* THE TASK:
Give back exactly the stretch of data below from the line holding "energy 1.05 eV" through the line holding "InMgBa4, P4/mmm, -, r²SCAN, -, electronic", both ends included, and leave the remaining lines out.

Records from a data collection
* * *

Formula, Symmetry, System, Method, Remark, Result
W4AlSe8, F-43m, "(001) surface, 15.2 Å film", PET-MAD-S 1.6 (machine-learned potential), -, E_surf 0.46 J/m^2
ordered GaP0.6As0.4(100) surface, C2, 8.7 Å film, HSE06@PBE, -, electron affinity 3.55 eV
AgAuPdY(100) surface, I-4m2, 8.3 Å film, MS1, -, work function Φ 3.74 eV
PtCo2Fe(110) surface, P4mm, 7.4 Å film, r²SCAN, doubtful: it includes the strain energy of another functional's geometry, E_surf 2.29 J/m^2
PtBaP2, P2/m, "neutral Pt antisite on the P site, 32-atom cell, from the pure elements", GGA-PBEsol, -, defect formation energy 1.26 eV
Zn7MgSe2Te6, Cm, "In on the Zn site (site 6 of 7), 1 in 14", GGA-PBEsol, doubtful: it relaxed to a cell whose proportions differ from the given one's by over 8%, substitution energy 1.05 eV
InMgBa4, P4/mmm, -, r²SCAN, -, electronic density of states near the Fermi level (within about 0.4 eV) 0.968 states/eV per atom
Co4LaCaP4, P4/mmm, -, HSE, -, magnetization M 0.36 μ_B/atom
Ga2BAs3, I-4m2, "(100) surface, 7.5 Å film", HSE, -, electron affinity 4.23 eV
Ag5PO4Te, P4/nmm, "Sb on the P site, 1 in 4", TASK, -, calculated largest gap near E_F 0.938 eV; calculated energy gap between occupied and unoccupied states 0.938 eV
Zn4SSeTe2, I-4, "neutral Te antisite on the S site, 32-atom cell", HSE, -, calculated largest gap near E_F 2.357 eV; calculated energy gap between occupied and unoccupied states 2.357 eV
MoVGe4, Cmmm, -, mBEEF, -, electronic density of states near the Fermi level (within about 0.4 eV) 0.385 states/eV per atom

* * *

* TASK RESPONSE:
Zn7MgSe2Te6, Cm, "In on the Zn site (site 6 of 7), 1 in 14", GGA-PBEsol, doubtful: it relaxed to a cell whose proportions differ from the given one's by over 8%, substitution energy 1.05 eV
InMgBa4, P4/mmm, -, r²SCAN, -, electronic density of states near the Fermi level (within about 0.4 eV) 0.968 states/eV per atom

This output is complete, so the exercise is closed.